### WORK ITEM
Somewhere below is a line with "Cd -0.888 0.748 9.498" and, later, a line with "Te -7.402 3.182 19.101"; repeat those two lines and all the lines between them, exactly as they are.

(Data records)
--------------------------------------------------

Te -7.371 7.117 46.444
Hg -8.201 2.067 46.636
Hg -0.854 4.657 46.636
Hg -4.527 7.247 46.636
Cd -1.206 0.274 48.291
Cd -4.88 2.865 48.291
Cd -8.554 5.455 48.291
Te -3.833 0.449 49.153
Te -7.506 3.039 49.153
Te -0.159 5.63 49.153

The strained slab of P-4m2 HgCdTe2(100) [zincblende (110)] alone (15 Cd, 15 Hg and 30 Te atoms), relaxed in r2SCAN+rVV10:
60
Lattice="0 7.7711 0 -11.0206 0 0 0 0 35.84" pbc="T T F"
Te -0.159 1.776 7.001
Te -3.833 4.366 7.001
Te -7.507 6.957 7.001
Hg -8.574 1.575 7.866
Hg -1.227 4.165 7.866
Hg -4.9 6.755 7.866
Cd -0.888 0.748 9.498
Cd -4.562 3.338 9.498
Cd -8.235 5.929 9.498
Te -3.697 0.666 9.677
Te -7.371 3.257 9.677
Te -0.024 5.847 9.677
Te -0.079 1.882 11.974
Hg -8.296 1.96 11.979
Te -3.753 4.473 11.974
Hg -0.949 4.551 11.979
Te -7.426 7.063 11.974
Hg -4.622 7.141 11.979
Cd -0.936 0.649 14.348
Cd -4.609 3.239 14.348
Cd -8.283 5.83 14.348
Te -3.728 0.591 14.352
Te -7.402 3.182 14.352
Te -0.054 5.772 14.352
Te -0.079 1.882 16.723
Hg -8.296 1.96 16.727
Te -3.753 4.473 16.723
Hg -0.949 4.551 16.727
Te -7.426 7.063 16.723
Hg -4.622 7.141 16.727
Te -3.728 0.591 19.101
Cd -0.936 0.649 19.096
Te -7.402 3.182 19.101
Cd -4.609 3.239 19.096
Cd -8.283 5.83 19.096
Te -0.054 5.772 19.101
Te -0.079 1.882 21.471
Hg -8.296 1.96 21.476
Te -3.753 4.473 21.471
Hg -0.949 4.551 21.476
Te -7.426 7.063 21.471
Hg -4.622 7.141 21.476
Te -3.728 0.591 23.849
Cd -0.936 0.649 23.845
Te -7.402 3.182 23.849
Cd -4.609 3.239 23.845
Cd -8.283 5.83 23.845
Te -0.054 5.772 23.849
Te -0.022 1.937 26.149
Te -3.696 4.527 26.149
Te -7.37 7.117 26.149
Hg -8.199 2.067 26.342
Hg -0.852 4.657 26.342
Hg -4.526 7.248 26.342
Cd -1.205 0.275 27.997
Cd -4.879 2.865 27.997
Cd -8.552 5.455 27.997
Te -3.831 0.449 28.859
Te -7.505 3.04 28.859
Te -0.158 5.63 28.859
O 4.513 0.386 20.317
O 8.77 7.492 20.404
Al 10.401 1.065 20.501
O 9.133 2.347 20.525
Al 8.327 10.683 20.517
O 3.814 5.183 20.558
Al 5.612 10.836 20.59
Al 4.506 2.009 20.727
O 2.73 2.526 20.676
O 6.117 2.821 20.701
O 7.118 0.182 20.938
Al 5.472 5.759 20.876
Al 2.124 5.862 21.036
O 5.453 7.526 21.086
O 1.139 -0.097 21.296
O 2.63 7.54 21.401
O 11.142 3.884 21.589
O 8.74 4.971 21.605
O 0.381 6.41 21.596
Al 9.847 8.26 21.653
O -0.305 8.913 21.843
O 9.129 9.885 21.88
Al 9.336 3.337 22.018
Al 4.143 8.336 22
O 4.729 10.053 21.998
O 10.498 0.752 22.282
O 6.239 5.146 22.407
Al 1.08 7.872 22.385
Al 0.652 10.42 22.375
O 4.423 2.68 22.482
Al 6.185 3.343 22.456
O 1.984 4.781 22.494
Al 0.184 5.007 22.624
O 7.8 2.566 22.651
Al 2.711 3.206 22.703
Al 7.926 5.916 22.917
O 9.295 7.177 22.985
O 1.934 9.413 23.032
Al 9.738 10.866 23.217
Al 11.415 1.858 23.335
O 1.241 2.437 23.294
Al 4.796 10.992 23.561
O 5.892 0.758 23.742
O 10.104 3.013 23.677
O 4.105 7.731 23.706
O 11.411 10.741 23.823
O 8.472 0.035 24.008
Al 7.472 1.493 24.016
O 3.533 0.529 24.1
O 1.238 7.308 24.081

--------------------------------------------------

### SOLUTION
Cd -0.888 0.748 9.498
Cd -4.562 3.338 9.498
Cd -8.235 5.929 9.498
Te -3.697 0.666 9.677
Te -7.371 3.257 9.677
Te -0.024 5.847 9.677
Te -0.079 1.882 11.974
Hg -8.296 1.96 11.979
Te -3.753 4.473 11.974
Hg -0.949 4.551 11.979
Te -7.426 7.063 11.974
Hg -4.622 7.141 11.979
Cd -0.936 0.649 14.348
Cd -4.609 3.239 14.348
Cd -8.283 5.83 14.348
Te -3.728 0.591 14.352
Te -7.402 3.182 14.352
Te -0.054 5.772 14.352
Te -0.079 1.882 16.723
Hg -8.296 1.96 16.727
Te -3.753 4.473 16.723
Hg -0.949 4.551 16.727
Te -7.426 7.063 16.723
Hg -4.622 7.141 16.727
Te -3.728 0.591 19.101
Cd -0.936 0.649 19.096
Te -7.402 3.182 19.101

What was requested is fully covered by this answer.